WHAT IS BEING ASKED —
Print the full listing exactly.

GIVEN DATA —
- orthorhombic C₂H₁₂F₆Na₂Si (Pnnm): ML-HSE06 predicted band gap 8.8 eV
- Ba2CuInS4 (P21/m): ML-HSEsol predicted band gap 2.0 eV
- Ba7HfSe6S3 (P-4): an ML model of an optimally tuned hybrid with spin-orbit coupling predicted band gap 3.7 eV
- CrGeSe3 (R-3): ML-HSE06 predicted band gap 1.6 eV
- trigonal Zn₂GeTe₄ (P-3m1): ML-HSE06 predicted band gap 0.0 eV
- trigonal YLi₂ScO₄ (P3m1): ML-HSE06 predicted band gap 5.5 eV
- MgGa2O4 (Pnma): ML-HSE06 predicted band gap 5.0 eV
- tetragonal ordered Ni₁₅Hg₀.₅Zn₀.₅O₁₆ (P4/mmm): ML-DD-r2SCANH with spin-orbit coupling predicted band gap 3.5 eV
- Li2LaGaS4 (I-4): ML-HSE06 predicted band gap 3.3 eV
- triclinic ordered Mg₂Al₀.₂₅Ga₀.₇₅S₃ (P1): ML-DD-r2SCANH with spin-orbit coupling predicted band gap 2.9 eV
- monoclinic ordered K₂Zn₃Si₀.₇₅Sn₀.₂₅As₄ (P2): ML-HSE06 predicted band gap 1.0 eV
- rhombohedral CuBe₂AlO₄ (R-3m): an ML model of an optimally tuned hybrid predicted band gap 4.7 eV
- orthorhombic CaZn₂BeO₄ (Pmn2₁): ML-HSE06 predicted band gap 4.0 eV
- trigonal RuOsSi₈ (P-31c): ML-HSE06 predicted band gap 0.3 eV
- Rb2H2Br3F (P21/c): ML-HSE06 predicted band gap 5.6 eV
- monoclinic Pd₈H₁₀F₂CaN₄O₂ (C2/c): ML-HSE06 predicted band gap 0.2 eV
- monoclinic lithium zinc orthosilicate (Cc): ML-DD-r2SCANH with spin-orbit coupling predicted band gap 8.0 eV
- orthorhombic HgGaAsSe (I2₁2₁2₁): ML-HSE06 predicted band gap 0.5 eV
- monoclinic Ca₂TaN₃ (C2/c): ML-HSE06 predicted band gap 3.1 eV
- CuNiFeKrS4 (P-1): ML-HSE06 predicted band gap 0.8 eV
- trigonal Ga₃BAs₆ (P31m): ML-HSE06 predicted band gap 0.6 eV
- BC2 (Pa-3): ML-HSE06 predicted band gap 0.0 eV
- monoclinic In₂AlVO₆ (C2/m): ML-HSE06 predicted band gap 2.6 eV
- tetragonal BaZnC (P4/nmm): ML-HSEsol predicted band gap 0.0 eV
- triclinic Ca₁₆Mn₈O₂₉ (P1): ML-HSE06 predicted band gap 2.6 eV
- monoclinic Rb₃Na₆V₂BrO₉ (P2₁/c): ML-HSE06 predicted band gap 4.7 eV
- monoclinic Cs₂Rb₂Bi₂Se₂O₉ (C2/m): ML-HSE06 predicted band gap 4.2 eV
- monoclinic Rb₂NiBr₂Cl₄ (P2): ML-HSE06 predicted band gap 1.4 eV
- BaRaY2Sc2Cu2Te10 (Pnma): ML-HSE06 predicted band gap 0.6 eV
- tetragonal K₃IrO₄ (I4/mmm): ML-HSEsol predicted band gap 2.0 eV
- hexagonal Ba₆Sc₂Ti₄O₁₇ (P6₃/mmc): ML-HSE06 predicted band gap 4.0 eV
- monoclinic K₂MoO₃Se (C2/m): ML-HSE06 predicted band gap 3.5 eV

SOLUTION TO THE PROBLEM —
- orthorhombic C₂H₁₂F₆Na₂Si (Pnnm): ML-HSE06 predicted band gap 8.8 eV
- Ba2CuInS4 (P21/m): ML-HSEsol predicted band gap 2.0 eV
- Ba7HfSe6S3 (P-4): an ML model of an optimally tuned hybrid with spin-orbit coupling predicted band gap 3.7 eV
- CrGeSe3 (R-3): ML-HSE06 predicted band gap 1.6 eV
- trigonal Zn₂GeTe₄ (P-3m1): ML-HSE06 predicted band gap 0.0 eV
- trigonal YLi₂ScO₄ (P3m1): ML-HSE06 predicted band gap 5.5 eV
- MgGa2O4 (Pnma): ML-HSE06 predicted band gap 5.0 eV
- tetragonal ordered Ni₁₅Hg₀.₅Zn₀.₅O₁₆ (P4/mmm): ML-DD-r2SCANH with spin-orbit coupling predicted band gap 3.5 eV
- Li2LaGaS4 (I-4): ML-HSE06 predicted band gap 3.3 eV
- triclinic ordered Mg₂Al₀.₂₅Ga₀.₇₅S₃ (P1): ML-DD-r2SCANH with spin-orbit coupling predicted band gap 2.9 eV
- monoclinic ordered K₂Zn₃Si₀.₇₅Sn₀.₂₅As₄ (P2): ML-HSE06 predicted band gap 1.0 eV
- rhombohedral CuBe₂AlO₄ (R-3m): an ML model of an optimally tuned hybrid predicted band gap 4.7 eV
- orthorhombic CaZn₂BeO₄ (Pmn2₁): ML-HSE06 predicted band gap 4.0 eV
- trigonal RuOsSi₈ (P-31c): ML-HSE06 predicted band gap 0.3 eV
- Rb2H2Br3F (P21/c): ML-HSE06 predicted band gap 5.6 eV
- monoclinic Pd₈H₁₀F₂CaN₄O₂ (C2/c): ML-HSE06 predicted band gap 0.2 eV
- monoclinic lithium zinc orthosilicate (Cc): ML-DD-r2SCANH with spin-orbit coupling predicted band gap 8.0 eV
- orthorhombic HgGaAsSe (I2₁2₁2₁): ML-HSE06 predicted band gap 0.5 eV
- monoclinic Ca₂TaN₃ (C2/c): ML-HSE06 predicted band gap 3.1 eV
- CuNiFeKrS4 (P-1): ML-HSE06 predicted band gap 0.8 eV
- trigonal Ga₃BAs₆ (P31m): ML-HSE06 predicted band gap 0.6 eV
- BC2 (Pa-3): ML-HSE06 predicted band gap 0.0 eV
- monoclinic In₂AlVO₆ (C2/m): ML-HSE06 predicted band gap 2.6 eV
- tetragonal BaZnC (P4/nmm): ML-HSEsol predicted band gap 0.0 eV
- triclinic Ca₁₆Mn₈O₂₉ (P1): ML-HSE06 predicted band gap 2.6 eV
- monoclinic Rb₃Na₆V₂BrO₉ (P2₁/c): ML-HSE06 predicted band gap 4.7 eV
- monoclinic Cs₂Rb₂Bi₂Se₂O₉ (C2/m): ML-HSE06 predicted band gap 4.2 eV
- monoclinic Rb₂NiBr₂Cl₄ (P2): ML-HSE06 predicted band gap 1.4 eV
- BaRaY2Sc2Cu2Te10 (Pnma): ML-HSE06 predicted band gap 0.6 eV
- tetragonal K₃IrO₄ (I4/mmm): ML-HSEsol predicted band gap 2.0 eV
- hexagonal Ba₆Sc₂Ti₄O₁₇ (P6₃/mmc): ML-HSE06 predicted band gap 4.0 eV
- monoclinic K₂MoO₃Se (C2/m): ML-HSE06 predicted band gap 3.5 eV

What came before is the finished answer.